--- Goal of the exercise ---
Beneath this instruction is a block of data; output from it exactly the lines that run from the one containing "Answer: effective mass of electrons 0.44 mₑ" through the one containing "Answer: effective mass of electrons 9.2 mₑ", inclusive.

------ Records for this task ------

Li2Cu4S3 (C2/m) | ML-DFT-HSE06 | ΔEf -0.65 eV atom⁻¹
amorphous 70Al2O3–26La2O3–4Ta2O5 (mol%) | ML-r2SCAN+rVV10 (remark: a learned potential made the glass) | Young's modulus 112 GPa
Approximate values from a learned model (not simulated directly)

* HfIr3/Si (110) interface: ML-r2SCAN interfacial energy -0.23 J m-2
Estimates, from a fitted model

Columns: ML-estimated refractive index n; ML-estimated bulk modulus [gigapascals]; ML-estimated fundamental gap [eV]
Ca2Zn3Sb2Te2O6 = 2.5 56 2.0
Nd4N2O3 = 2.4 121 1.8
BaCl2(K2O)6 = 1.6 26.3 3.0
Li2Mg2Mo3O12 = 1.8 54 4.2
Sr3Co2H12O12 = 1.7 51 3.0
NaGdV2CO7F2 = 1.8 86 2.7
Cl3NaZn = 1.6 18.0 5.8
CsHgCl3(H2O)2 = 1.6 14.1 4.1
monoclinic TiS$_3$(001)/tetragonal LaOF(100) heterojunction, fit 2 by ML-r²SCAN+rVV10 with HSE06 band edges => valence offset (film less substrate) 0.26 eV
Be(0001)/Li$_2$SiO$_3$(100) by ML-r²SCAN+rVV10 (remark: this method failed a lab check) => work of separation 0.34 J/m²
SrCr$_2$FeBi$_2$O$_8$ (space group No. 3) by ML-r²SCAN+U => mean electron effective mass 1.08 electron masses
cementite-type Cr$_3$C(010)/rhombohedral Bi$_2$Te$_3$(0001) Schottky contact by ML-r²SCAN+rVV10 with HSE06 band edges (remark: this method failed a lab check) => electron barrier -0.58 eV
Ta$_2$BiO$_6$F (space group No. 74) by ML-r²SCAN => electronic permittivity by r2SCAN 5.34
YAgHgGeTe$_4$ (space group No. 5) by ML-r²SCAN => formation energy -0.55 eV per atom
Y$_3$Ir$_8$Ag (space group No. 160) by ML-r²SCAN => plasma frequency 3.14 eV
Zr$_2$Pd–AlGaAs$_2$(110) interface by ML-r²SCAN with HSE06 band edges (remark: this method failed a lab check) => electron barrier 0.70 eV
TiNiAl (101) (space group No. 62) by ML-RPBE => adsorption energy of OH by RPBE -1.59 eV
In$_x$Ga$_{1-x}$As (x = 0.125)/GaAs$_{1-x}$P$_x$ (x = 0.9375) heterostructure, strained to GaAs (001) by ML-HSE06 with spin–orbit coupling (remark: this method failed a lab check) => electron barrier from the first layer into the second 0.20 eV
PtAl2 on Ge(111) by ML-r²SCAN => interface energy 0.80 J/m²
RbSb$_2$S$_2$O$_5$ (space group No. 14) by ML-r²SCAN => bulk modulus 18.8 GPa
face-centered cubic Pd(111) on a trigonal Sc$_2$C(0001) substrate by ML-r²SCAN+rVV10 (remark: this method failed a lab check) => work of separation 4.67 J/m²
amorphous Y72Si28 oxide by ML-r²SCAN+rVV10 (remark: a learned potential made the glass) => formation energy -3.63 eV/atom
C$_{16}$H$_{13}$NO$_4$S (010) (space group No. 2), from the bulk band edges by ML-r²SCAN => ionization potential 5.50 eV
hexagonal Hf(0001) on a tetragonal CdSnP$_2$(110) substrate by ML-r²SCAN+rVV10 (remark: this method failed a lab check) => work of separation 2.94 J/m²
Q: What does ML-r2SCAN+rVV10 give for amorphous Si38Al31Fe31 oxide (remark: a learned potential made the glass)?
A: The formation energy per atom (E_form) is -2.81 eV per atom.

Q: What does ML-HSE06 + spin-orbit coupling give for Zn0.5625Mg0.4375Se0.0625Te0.9375/Hg0.375Cd0.625Se on Hg0.625Zn0.375Te(110) (remark: this method failed a lab check)?
A: The conduction-band offset (second layer minus the first layer) is -1.58 eV.

Task: estimate the ML-r2SCAN result for Rb2Ag2CdCl6 (space group C2/m, No. 12).
Answer: effective mass of electrons 0.44 mₑ

Task: estimate the ML-HSE06 with spin-orbit coupling where it matters result for Ba9Ra6Cd3Hg2S20 (space group P-1, No. 2) (carriers: both).
Answer: effective mass of electrons 0.51 mₑ

Task: estimate the ML-r2SCAN result for the a-Al2O3–Al3Zr interface (remark: a learned potential made the glass; this method failed a lab check).
Answer: EWF 3.70 eV

Task: estimate the ML-r2SCAN+rVV10 result for C17H12ClNO5 (space group P-1, No. 2).
Answer: effective mass of electrons 9.2 mₑ

Task: estimate the ML-r2SCAN+rVV10 result for the (1 0 0) facet of Sb2TeS2 (space group Pnma, No. 62).
Answer: VBM depth below vacuum 5.23 eV

Q: What does ML-r2SCAN give for La5Mn7In7Pt14Pb3 (space group Fdd2, No. 43)?
A: The predicted E_gap is 0.00 eV.

Task: estimate the ML-r2SCAN+U result for K4Cu3O2(BO3) (space group P-4, No. 81) (T = 300 K).
Answer: lattice thermal conductivity κ_pure of isotopically pure material 0.85 W m⁻¹ K⁻¹

Task: estimate the ML-DD-RSH-CAM with spin-orbit coupling result for MgAl2GeN4 (space group I-4, No. 82).
Answer: predicted E_gap 5.33 eV

Task: estimate the ML-r2SCAN+rVV10 result for the Si_Ge + Ge_Si antisite pair in GeSiSe4 (space group Aea2, No. 41) (charge: 0).
Answer: antisite pair formation energy (nearby sites) 0.12 eV

Task: estimate the ML-r2SCAN result for Ca6Co5O15 (space group R32, No. 155).
Answer: m_h* 12.2 mₑ

Task: estimate the ML-r2SCAN+rVV10 result for YCoTeS6 (space group P31m).
Answer: modulus of rigidity 20.0 GPa

Task: estimate the ML-r2SCAN result for LaAgAu4 (space group R3m, No. 160).
Answer: ħω_p 3.90 eV

Q: What does ML-r2SCAN+rVV10 give for the (11-2) surface of SrHfGeO5 (space group C2/c)?
A: The VBM depth below vacuum is 6.39 eV.

Task: estimate the ML-r2SCAN result for glassy B0.62Ge0.18Pb0.15P0.05O1.56 (remark: a learned potential made the glass).
Answer: static relative permittivity ε_r 6.66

# Values estimated by a neural network for real and hypothetical materials

With ML-HSE06 + SOC, we obtain for the In$_{0.4375}$Al$_{0.5625}$As$_{0.75}$Sb$_{0.25}$/Cd$_{0.5}$Mg$_{0.5}$S$_{0.5}$Se$_{0.5}$ heterojunction grown on GaP$_{0.25}$Sb$_{0.75}$(110) (remark: this method failed a lab check) a hole barrier from the first layer into the second of 1.64 eV.

With ML-HSE06 + SOC, we obtain for In0.3125Ga0.6875As0.375Sb0.625/Al0.875Ga0.125As0.1875Sb0.8125 on InP(001) (remark: this method failed a lab check) a hole barrier from the first layer into the second of 0.33 eV.

Calculations on the In$_{0.625}$Al$_{0.1875}$Ga$_{0.1875}$As/In$_{0.0625}$Al$_{0.9375}$As heterojunction grown on InP(001) with ML-HSE06 + SOC (remark: this method failed a lab check) yield a hole barrier from the first layer into the second of 0.28 eV.

With ML-HSE06 + SOC, we obtain for the In$_{0.75}$Al$_{0.1875}$Ga$_{0.0625}$As/Al$_{0.625}$Ga$_{0.375}$Sb heterojunction grown on InAs(001) (remark: this method failed a lab check) a hole barrier from the first layer into the second of -0.41 eV.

1. Na2F7 (No. 15): ML-HSE06 ε_inf 2.29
| Compound | Theory | Shortest interatomic distance across the interface [angstrom] |
|---|---|---|
| cubic NaCl(100)/cubic SrTiO3(110) interface | ML-r2SCAN+rVV10 | 2.29 |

Formula & Symmetry & Method & c-axis hole mass m$_{h}$,c [m_0] \\
\hline
CaZnSiO$_{4}$ & Cmcm & ML-r²SCAN & 1.94 \\
SrGe$_{3}$Br$_{8}$ & R-3m & ML-r²SCAN+U+rVV10 & 2.84 \\
RbNiGaF$_{6}$ & Imma & ML-r²SCAN & 20.5 \\
CsAg$_{2}$Cl$_{3}$ & Immm & ML-r²SCAN+rVV10 & 2.04 \\
Sr$_{5}$As$_{2}$S$_{2}$ & P2$_{1}$/c & ML-r²SCAN & 1.52 \\
CsTl(BF4)2 & R-3m & ML-r²SCAN & 7.8 \\
RaSnO$_{3}$ & R-3 & ML-r²SCAN & 4.6 \\
Sr$_{21}$VSb$_{7}$Te$_{7}$S & Pna2$_{1}$ & ML-r²SCAN+rVV10 & 5.2 \\
La$_{2}$PbO$_{5}$ & I4/m & ML-r²SCAN & 3.2 \\
Cs$_{3}$KAg$_{2}$B$_{2}$F$_{12}$ & Immm & ML-r²SCAN+U & 9.8 \\
CuMgF$_{5}$ & Immm & ML-r²SCAN & 7.7 \\
Na$_{3}$Ba$_{2}$SrSb$_{2}$P & Amm2 & ML-r²SCAN+rVV10 & 0.73 \\
Pt$_{3}$SnO$_{8}$ & I-42m & ML-r²SCAN & 4.8 \\
SrZrN$_{2}$ & R-3m & ML-r²SCAN & 0.89 \\
Cs$_{3}$Cr$_{4}$O$_{8}$(TeO$_{3}$)$_{2}$Cl & Pnnm & ML-r²SCAN+U & 19.8 \\
LiYbO$_{2}$ & I4$_{1}$/amd & ML-r²SCAN & 3.9 \\
BaCa$_{2}$CrN$_{4}$ & Pmn2$_{1}$ & ML-r²SCAN & 3.5 \\
FeY$_{2}$O$_{4}$ & Ibam & ML-r²SCAN+U & 3.6 \\
Ba$_{3}$Mg$_{2}$Bi$_{10}$Se$_{12}$S$_{8}$ & P-1 & ML-r²SCAN+rVV10 & 0.82 \\
CsLiPtBr$_{6}$ & P312 & ML-r²SCAN+rVV10 & 9.1 \\
BaSe$_{2}$O$_{5}$ & Pbcn & ML-r²SCAN+U & 2.17 \\
Zn3Zr2O7 & Cmc21 & ML-r²SCAN & 3.9 \\
MnCd12Te3Rh2S13 & Pnma & ML-r²SCAN+rVV10 & 5.6 \\
Fr2Zn3Ag4H3F9 & R-3m & ML-r²SCAN & 10.1 \\
RaAg$_{2}$SnS$_{4}$ & I222 & ML-r²SCAN+rVV10 & 0.72 \\
LaMnInMoO7 & P-1 & ML-r²SCAN+U & 6.4 \\
CsNa2BSb2 & I4/mmm & ML-r²SCAN & 0.73 \\
SrHgOTe & Pca2$_{1}$ & ML-r²SCAN & 1.16 \\
Fr$_{2}$KBr$_{3}$ & P-3m1 & ML-r²SCAN+rVV10 & 3.9 \\
K$_{3}$Sc(AsO$_{4}$)$_{2}$ & P-3 & ML-r²SCAN & 7.2 \\
Na$_{2}$CoCuH$_{6}$ & P-3m1 & ML-r²SCAN & 0.94 \\
Ga$_{6}$Te$_{5}$Se & P-62m & ML-r²SCAN+rVV10 & 0.264 \\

------

--- Output below ---
Answer: effective mass of electrons 0.44 mₑ

Task: estimate the ML-HSE06 with spin-orbit coupling where it matters result for Ba9Ra6Cd3Hg2S20 (space group P-1, No. 2) (carriers: both).
Answer: effective mass of electrons 0.51 mₑ

Task: estimate the ML-r2SCAN result for the a-Al2O3–Al3Zr interface (remark: a learned potential made the glass; this method failed a lab check).
Answer: EWF 3.70 eV

Task: estimate the ML-r2SCAN+rVV10 result for C17H12ClNO5 (space group P-1, No. 2).
Answer: effective mass of electrons 9.2 mₑ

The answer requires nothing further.